§ **Description of the task**:
Everything in the records below should be set down again, word for word.

****************************************

{"compound": "tetragonal RhAsO₄", "space_group": "I4₁md, no. 109", "method": "r²SCAN", "electron band mass [mₑ]": 0.64}
{"compound": "cubic MnS₂", "space_group": "Fd3̄m, no. 227", "method": "r²SCAN", "R(450 nm) [%]": 39, "R(550 nm) [%]": 43, "R(633 nm) [%]": 48, "R(650 nm) [%]": 49}
{"compound": "tetragonal RhAl₄Ge", "space_group": "I4₁/amd, no. 141", "method": "r²SCAN", "Re(ε) at 633 nm": 12, "imaginary permittivity ε″ at 633 nm": 19}
{"compound": "monoclinic Ba₆Rh₂Au", "space_group": "C2/m, no. 12", "method": "r²SCAN", "formation enthalpy [eV per atom]": -0.30}
{"compound": "orthorhombic TiPTe", "space_group": "Immm, no. 71", "method": "r²SCAN", "absorptive part of the interband relative permittivity at 3 eV": 21, "absorptive part of the interband relative permittivity at 5 eV": 8.5}
{"compound": "triclinic C₃₂H₄₀N₂O₄", "space_group": "P1, no. 1", "method": "r2SCAN+rVV10", "n(N 2p) per atom summed over filled states": 3.3, "occupied N 2p band center relative to the valence band maximum [eV]": -4.84}
{"compound": "rhombohedral Y₇PdBr₁₂", "space_group": "R3̄, no. 148", "method": "r2SCAN+rVV10", "mean Bader atomic volume of yttrium [Å³]": 16.4, "mean Bader atomic volume of palladium [Å³]": 37.4, "mean Bader atomic volume of bromine [Å³]": 37.7}
{"compound": "tetragonal YCo₂GeB", "space_group": "I4mm, no. 107", "method": "r²SCAN", "Re(ε) at 633 nm": 0.98, "imaginary permittivity ε″ at 633 nm": 15}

****************************************

§ **Solution below**:
{"compound": "tetragonal RhAsO₄", "space_group": "I4₁md, no. 109", "method": "r²SCAN", "electron band mass [mₑ]": 0.64}
{"compound": "cubic MnS₂", "space_group": "Fd3̄m, no. 227", "method": "r²SCAN", "R(450 nm) [%]": 39, "R(550 nm) [%]": 43, "R(633 nm) [%]": 48, "R(650 nm) [%]": 49}
{"compound": "tetragonal RhAl₄Ge", "space_group": "I4₁/amd, no. 141", "method": "r²SCAN", "Re(ε) at 633 nm": 12, "imaginary permittivity ε″ at 633 nm": 19}
{"compound": "monoclinic Ba₆Rh₂Au", "space_group": "C2/m, no. 12", "method": "r²SCAN", "formation enthalpy [eV per atom]": -0.30}
{"compound": "orthorhombic TiPTe", "space_group": "Immm, no. 71", "method": "r²SCAN", "absorptive part of the interband relative permittivity at 3 eV": 21, "absorptive part of the interband relative permittivity at 5 eV": 8.5}
{"compound": "triclinic C₃₂H₄₀N₂O₄", "space_group": "P1, no. 1", "method": "r2SCAN+rVV10", "n(N 2p) per atom summed over filled states": 3.3, "occupied N 2p band center relative to the valence band maximum [eV]": -4.84}
{"compound": "rhombohedral Y₇PdBr₁₂", "space_group": "R3̄, no. 148", "method": "r2SCAN+rVV10", "mean Bader atomic volume of yttrium [Å³]": 16.4, "mean Bader atomic volume of palladium [Å³]": 37.4, "mean Bader atomic volume of bromine [Å³]": 37.7}
{"compound": "tetragonal YCo₂GeB", "space_group": "I4mm, no. 107", "method": "r²SCAN", "Re(ε) at 633 nm": 0.98, "imaginary permittivity ε″ at 633 nm": 15}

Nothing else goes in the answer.